**PROBLEM REQUIREMENTS**
Give back exactly the first lines of the entries below, through the line with "With LDA, we obtain for rhombohedral".

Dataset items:

########

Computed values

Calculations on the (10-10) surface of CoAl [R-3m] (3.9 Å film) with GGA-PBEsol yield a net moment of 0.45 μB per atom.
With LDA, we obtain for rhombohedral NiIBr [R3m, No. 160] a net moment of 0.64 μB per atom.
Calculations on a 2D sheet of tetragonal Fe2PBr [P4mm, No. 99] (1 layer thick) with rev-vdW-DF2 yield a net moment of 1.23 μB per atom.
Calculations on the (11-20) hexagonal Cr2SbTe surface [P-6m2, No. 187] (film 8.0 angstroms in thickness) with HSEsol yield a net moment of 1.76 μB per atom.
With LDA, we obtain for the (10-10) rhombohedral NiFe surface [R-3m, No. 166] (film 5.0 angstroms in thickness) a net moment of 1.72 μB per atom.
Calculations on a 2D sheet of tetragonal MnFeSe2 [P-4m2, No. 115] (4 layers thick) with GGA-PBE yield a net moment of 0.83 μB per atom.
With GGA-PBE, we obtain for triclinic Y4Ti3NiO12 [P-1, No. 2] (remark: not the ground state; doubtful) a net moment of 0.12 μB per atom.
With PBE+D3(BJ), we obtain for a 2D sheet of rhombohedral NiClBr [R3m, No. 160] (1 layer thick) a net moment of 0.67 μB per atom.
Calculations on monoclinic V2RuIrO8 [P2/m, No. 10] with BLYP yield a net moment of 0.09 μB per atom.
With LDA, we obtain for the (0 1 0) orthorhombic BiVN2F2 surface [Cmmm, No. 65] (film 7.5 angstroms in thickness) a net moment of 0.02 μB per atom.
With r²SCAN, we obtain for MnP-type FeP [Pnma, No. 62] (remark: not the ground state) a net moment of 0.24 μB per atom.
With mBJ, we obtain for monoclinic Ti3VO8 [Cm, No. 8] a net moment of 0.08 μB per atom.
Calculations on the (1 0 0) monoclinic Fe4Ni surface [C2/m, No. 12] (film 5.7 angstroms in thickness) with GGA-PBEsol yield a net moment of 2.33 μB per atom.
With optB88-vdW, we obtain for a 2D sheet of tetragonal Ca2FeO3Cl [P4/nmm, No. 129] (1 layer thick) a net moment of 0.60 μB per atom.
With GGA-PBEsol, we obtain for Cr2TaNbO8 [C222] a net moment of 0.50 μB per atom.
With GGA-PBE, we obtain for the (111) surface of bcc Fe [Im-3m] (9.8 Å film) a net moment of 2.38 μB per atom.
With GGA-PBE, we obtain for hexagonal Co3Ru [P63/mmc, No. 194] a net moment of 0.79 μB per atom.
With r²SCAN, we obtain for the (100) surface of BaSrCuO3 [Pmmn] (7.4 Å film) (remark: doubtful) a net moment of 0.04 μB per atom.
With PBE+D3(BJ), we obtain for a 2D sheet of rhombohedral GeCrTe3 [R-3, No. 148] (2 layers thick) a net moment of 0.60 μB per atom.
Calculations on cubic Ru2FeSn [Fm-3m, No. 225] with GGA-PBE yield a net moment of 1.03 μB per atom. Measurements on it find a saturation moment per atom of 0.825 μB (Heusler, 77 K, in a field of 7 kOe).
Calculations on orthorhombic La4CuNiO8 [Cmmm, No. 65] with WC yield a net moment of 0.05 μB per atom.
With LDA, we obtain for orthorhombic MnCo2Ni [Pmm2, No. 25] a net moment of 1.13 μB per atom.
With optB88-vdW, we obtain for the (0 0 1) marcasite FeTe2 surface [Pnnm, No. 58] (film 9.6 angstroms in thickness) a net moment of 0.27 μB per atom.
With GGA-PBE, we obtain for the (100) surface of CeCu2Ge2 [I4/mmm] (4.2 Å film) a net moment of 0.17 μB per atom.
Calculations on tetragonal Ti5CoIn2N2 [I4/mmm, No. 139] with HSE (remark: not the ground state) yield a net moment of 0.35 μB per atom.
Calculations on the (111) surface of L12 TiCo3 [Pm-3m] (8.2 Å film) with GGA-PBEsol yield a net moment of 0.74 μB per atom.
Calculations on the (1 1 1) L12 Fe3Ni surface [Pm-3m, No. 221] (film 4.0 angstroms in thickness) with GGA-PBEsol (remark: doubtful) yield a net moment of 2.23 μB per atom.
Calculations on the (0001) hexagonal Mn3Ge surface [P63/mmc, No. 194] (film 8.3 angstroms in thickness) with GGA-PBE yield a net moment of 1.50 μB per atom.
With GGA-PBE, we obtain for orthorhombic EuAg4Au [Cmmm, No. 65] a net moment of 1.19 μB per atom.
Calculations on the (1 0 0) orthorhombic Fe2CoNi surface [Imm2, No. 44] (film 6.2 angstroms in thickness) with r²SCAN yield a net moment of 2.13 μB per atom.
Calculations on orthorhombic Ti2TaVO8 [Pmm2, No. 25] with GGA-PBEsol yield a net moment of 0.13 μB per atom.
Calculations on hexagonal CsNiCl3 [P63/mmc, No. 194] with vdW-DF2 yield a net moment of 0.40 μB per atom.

########

**ANSWER AREA**
Computed values

Calculations on the (10-10) surface of CoAl [R-3m] (3.9 Å film) with GGA-PBEsol yield a net moment of 0.45 μB per atom.
With LDA, we obtain for rhombohedral NiIBr [R3m, No. 160] a net moment of 0.64 μB per atom.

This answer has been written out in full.